_WHAT TO DO_
Start at the line in the entries below that contains "NNs 2.327 Å |", stop at the line that contains "NNs 2.679 Å |", and output exactly the lines in that span, both ends included.
(DATA SHOWN Opens)
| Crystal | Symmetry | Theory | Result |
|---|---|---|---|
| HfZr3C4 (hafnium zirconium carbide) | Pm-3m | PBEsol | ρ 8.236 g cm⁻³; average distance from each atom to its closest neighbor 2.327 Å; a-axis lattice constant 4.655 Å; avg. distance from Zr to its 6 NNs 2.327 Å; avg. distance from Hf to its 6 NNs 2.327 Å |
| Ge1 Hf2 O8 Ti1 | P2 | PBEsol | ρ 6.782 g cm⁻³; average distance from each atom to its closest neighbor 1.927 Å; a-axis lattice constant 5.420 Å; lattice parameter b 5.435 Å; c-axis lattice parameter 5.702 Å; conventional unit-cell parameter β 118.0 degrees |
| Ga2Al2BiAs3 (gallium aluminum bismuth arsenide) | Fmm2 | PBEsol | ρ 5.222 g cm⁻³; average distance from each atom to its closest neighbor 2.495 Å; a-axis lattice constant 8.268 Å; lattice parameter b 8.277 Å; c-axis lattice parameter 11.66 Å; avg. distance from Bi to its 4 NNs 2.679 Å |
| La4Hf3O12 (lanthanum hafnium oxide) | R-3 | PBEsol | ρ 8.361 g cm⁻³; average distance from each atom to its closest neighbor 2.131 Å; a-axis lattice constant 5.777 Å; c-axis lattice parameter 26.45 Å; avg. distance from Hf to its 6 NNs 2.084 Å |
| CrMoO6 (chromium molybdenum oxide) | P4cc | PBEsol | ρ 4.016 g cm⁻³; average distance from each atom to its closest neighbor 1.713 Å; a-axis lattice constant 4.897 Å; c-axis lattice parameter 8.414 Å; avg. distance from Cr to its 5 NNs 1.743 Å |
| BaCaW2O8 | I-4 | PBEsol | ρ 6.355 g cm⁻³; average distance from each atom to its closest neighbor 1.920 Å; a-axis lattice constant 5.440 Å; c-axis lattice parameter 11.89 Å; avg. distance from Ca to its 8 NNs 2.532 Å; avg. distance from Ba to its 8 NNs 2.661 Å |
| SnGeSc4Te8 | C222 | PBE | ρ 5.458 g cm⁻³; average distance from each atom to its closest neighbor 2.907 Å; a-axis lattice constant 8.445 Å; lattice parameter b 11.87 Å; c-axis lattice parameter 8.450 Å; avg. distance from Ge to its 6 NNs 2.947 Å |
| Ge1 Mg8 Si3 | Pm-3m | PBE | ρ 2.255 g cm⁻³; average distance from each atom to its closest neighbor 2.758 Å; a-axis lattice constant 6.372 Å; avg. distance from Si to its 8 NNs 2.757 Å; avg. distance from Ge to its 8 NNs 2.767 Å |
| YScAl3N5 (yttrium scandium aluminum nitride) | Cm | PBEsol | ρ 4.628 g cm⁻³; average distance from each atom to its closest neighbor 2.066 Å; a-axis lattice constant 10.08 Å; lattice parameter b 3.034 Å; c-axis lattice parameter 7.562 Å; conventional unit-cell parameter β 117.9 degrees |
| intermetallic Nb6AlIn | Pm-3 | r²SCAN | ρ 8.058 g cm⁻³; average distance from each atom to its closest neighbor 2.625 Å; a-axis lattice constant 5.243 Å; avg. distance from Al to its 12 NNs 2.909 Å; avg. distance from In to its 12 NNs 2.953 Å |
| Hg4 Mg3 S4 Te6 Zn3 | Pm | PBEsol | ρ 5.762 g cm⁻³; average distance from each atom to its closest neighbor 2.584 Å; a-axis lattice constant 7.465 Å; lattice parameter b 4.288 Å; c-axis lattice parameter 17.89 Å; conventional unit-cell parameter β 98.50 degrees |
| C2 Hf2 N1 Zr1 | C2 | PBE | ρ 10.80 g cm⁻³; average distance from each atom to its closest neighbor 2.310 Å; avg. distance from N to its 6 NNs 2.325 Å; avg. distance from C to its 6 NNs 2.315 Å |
(DATA SHOWN Closes)
_WRITTEN RESPONSE_
| HfZr3C4 (hafnium zirconium carbide) | Pm-3m | PBEsol | ρ 8.236 g cm⁻³; average distance from each atom to its closest neighbor 2.327 Å; a-axis lattice constant 4.655 Å; avg. distance from Zr to its 6 NNs 2.327 Å; avg. distance from Hf to its 6 NNs 2.327 Å |
| Ge1 Hf2 O8 Ti1 | P2 | PBEsol | ρ 6.782 g cm⁻³; average distance from each atom to its closest neighbor 1.927 Å; a-axis lattice constant 5.420 Å; lattice parameter b 5.435 Å; c-axis lattice parameter 5.702 Å; conventional unit-cell parameter β 118.0 degrees |
| Ga2Al2BiAs3 (gallium aluminum bismuth arsenide) | Fmm2 | PBEsol | ρ 5.222 g cm⁻³; average distance from each atom to its closest neighbor 2.495 Å; a-axis lattice constant 8.268 Å; lattice parameter b 8.277 Å; c-axis lattice parameter 11.66 Å; avg. distance from Bi to its 4 NNs 2.679 Å |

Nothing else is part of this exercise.